#### [THE PROBLEM]
Start at the line with "Ba 4.385 -5.006 -10.734" in the records below, stop at the line with "Sr 8.195 -7.629 -6.18", and return every line in that span exactly, the two end lines included.

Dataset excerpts
──────

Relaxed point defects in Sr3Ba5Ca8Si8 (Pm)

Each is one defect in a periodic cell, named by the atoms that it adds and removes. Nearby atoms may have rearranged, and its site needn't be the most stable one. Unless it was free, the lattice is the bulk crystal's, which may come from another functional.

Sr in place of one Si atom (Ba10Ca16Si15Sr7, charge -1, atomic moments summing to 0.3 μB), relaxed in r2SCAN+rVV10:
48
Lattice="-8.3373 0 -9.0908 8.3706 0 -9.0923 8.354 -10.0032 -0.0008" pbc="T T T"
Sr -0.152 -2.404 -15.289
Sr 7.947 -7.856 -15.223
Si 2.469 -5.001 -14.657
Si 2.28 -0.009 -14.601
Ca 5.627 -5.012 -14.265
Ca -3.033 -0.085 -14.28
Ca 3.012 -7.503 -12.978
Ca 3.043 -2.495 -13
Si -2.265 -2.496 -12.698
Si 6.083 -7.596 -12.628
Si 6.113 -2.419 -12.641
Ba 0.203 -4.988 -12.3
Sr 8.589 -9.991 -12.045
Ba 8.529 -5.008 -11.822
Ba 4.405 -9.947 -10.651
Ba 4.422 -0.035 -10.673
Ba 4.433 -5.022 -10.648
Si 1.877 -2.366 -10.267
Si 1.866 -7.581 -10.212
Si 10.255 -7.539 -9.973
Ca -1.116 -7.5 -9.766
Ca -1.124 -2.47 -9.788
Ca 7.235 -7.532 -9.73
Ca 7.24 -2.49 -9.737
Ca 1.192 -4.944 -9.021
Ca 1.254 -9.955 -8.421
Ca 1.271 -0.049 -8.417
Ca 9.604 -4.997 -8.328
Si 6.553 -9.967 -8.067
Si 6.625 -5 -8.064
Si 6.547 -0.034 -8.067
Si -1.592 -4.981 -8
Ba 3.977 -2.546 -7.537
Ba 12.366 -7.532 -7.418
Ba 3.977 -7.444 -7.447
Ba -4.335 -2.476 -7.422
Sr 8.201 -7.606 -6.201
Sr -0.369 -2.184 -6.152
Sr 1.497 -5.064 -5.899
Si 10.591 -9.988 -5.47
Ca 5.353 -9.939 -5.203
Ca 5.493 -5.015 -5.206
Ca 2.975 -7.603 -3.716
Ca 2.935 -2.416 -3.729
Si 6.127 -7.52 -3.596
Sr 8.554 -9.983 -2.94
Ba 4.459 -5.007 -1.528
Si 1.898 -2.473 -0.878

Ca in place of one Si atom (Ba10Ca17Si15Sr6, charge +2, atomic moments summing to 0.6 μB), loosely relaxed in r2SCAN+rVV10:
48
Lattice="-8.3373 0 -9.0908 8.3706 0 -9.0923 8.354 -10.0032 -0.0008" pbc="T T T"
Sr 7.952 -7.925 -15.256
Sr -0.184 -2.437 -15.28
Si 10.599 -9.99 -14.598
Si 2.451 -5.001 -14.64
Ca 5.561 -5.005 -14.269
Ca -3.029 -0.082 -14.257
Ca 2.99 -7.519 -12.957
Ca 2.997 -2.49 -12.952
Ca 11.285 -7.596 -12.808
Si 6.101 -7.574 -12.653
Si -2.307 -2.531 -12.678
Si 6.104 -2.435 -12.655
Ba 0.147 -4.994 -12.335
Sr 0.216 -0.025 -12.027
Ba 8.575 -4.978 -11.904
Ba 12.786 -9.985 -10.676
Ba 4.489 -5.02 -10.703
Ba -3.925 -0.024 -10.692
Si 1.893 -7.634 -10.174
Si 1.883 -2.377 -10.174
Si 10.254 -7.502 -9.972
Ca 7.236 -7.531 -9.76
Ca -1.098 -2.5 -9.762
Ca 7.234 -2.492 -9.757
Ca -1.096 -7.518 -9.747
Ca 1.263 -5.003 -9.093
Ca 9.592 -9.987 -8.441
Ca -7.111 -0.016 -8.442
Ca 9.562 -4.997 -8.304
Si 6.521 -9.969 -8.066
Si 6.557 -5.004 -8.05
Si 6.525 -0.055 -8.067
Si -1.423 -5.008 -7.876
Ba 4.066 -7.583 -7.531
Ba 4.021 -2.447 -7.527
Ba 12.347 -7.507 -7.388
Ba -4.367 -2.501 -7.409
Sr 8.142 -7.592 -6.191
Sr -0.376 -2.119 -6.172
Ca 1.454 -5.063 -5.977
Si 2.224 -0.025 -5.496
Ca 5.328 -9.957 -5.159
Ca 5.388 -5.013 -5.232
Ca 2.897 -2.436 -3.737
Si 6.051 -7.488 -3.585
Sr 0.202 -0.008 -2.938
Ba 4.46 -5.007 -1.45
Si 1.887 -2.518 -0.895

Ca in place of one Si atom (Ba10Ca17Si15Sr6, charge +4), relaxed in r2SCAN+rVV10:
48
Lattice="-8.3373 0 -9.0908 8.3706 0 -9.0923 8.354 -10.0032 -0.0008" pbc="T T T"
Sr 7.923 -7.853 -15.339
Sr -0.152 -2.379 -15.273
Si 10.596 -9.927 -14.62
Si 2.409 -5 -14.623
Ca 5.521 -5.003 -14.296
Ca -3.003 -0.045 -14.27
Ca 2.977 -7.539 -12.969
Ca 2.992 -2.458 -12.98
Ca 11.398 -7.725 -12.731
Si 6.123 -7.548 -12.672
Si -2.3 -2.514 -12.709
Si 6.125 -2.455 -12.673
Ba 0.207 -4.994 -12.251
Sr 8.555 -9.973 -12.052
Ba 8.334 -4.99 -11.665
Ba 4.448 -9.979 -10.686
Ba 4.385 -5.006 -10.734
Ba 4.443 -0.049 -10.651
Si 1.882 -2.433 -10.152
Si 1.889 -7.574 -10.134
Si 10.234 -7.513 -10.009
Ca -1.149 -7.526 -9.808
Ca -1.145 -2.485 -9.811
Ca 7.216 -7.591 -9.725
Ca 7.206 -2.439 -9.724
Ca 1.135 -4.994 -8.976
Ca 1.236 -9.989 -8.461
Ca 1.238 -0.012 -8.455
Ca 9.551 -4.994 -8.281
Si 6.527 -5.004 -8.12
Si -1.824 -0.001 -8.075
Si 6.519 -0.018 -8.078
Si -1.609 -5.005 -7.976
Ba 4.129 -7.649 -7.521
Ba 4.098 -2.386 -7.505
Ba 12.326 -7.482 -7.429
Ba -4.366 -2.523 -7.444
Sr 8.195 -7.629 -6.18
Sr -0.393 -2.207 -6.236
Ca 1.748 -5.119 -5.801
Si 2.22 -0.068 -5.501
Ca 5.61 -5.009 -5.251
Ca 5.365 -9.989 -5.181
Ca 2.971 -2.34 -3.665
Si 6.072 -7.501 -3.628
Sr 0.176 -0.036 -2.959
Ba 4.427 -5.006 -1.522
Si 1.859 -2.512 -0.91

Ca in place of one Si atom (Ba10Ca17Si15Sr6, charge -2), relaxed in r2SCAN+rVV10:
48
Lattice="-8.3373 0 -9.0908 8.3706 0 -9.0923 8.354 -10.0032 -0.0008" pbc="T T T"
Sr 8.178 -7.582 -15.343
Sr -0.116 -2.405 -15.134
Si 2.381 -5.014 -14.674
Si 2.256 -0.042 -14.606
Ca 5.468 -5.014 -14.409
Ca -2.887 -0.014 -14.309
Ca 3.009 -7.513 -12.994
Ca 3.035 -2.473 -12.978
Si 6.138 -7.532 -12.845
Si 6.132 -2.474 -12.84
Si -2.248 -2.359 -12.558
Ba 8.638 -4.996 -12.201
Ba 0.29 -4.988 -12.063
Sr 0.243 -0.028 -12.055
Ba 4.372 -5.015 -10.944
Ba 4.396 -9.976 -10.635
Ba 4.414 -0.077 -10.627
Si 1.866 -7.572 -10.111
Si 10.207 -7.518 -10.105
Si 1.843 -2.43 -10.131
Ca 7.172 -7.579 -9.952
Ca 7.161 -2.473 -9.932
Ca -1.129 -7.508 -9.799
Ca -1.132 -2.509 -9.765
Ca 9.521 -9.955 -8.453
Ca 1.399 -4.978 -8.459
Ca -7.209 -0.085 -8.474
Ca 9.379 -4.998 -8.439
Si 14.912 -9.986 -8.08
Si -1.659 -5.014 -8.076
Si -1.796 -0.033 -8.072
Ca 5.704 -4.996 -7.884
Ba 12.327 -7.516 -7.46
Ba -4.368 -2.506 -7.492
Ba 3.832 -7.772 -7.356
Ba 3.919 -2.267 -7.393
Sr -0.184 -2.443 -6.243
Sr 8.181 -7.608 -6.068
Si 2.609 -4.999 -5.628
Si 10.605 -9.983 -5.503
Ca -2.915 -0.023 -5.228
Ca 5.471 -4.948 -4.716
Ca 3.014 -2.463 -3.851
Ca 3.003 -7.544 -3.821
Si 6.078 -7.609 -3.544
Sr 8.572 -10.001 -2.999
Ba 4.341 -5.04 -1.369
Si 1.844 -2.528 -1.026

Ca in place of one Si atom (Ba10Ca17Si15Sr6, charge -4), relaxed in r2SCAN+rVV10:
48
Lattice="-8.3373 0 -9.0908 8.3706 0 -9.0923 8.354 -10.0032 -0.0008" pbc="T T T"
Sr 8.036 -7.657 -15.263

──────

#### [SOLUTION]
Ba 4.385 -5.006 -10.734
Ba 4.443 -0.049 -10.651
Si 1.882 -2.433 -10.152
Si 1.889 -7.574 -10.134
Si 10.234 -7.513 -10.009
Ca -1.149 -7.526 -9.808
Ca -1.145 -2.485 -9.811
Ca 7.216 -7.591 -9.725
Ca 7.206 -2.439 -9.724
Ca 1.135 -4.994 -8.976
Ca 1.236 -9.989 -8.461
Ca 1.238 -0.012 -8.455
Ca 9.551 -4.994 -8.281
Si 6.527 -5.004 -8.12
Si -1.824 -0.001 -8.075
Si 6.519 -0.018 -8.078
Si -1.609 -5.005 -7.976
Ba 4.129 -7.649 -7.521
Ba 4.098 -2.386 -7.505
Ba 12.326 -7.482 -7.429
Ba -4.366 -2.523 -7.444
Sr 8.195 -7.629 -6.18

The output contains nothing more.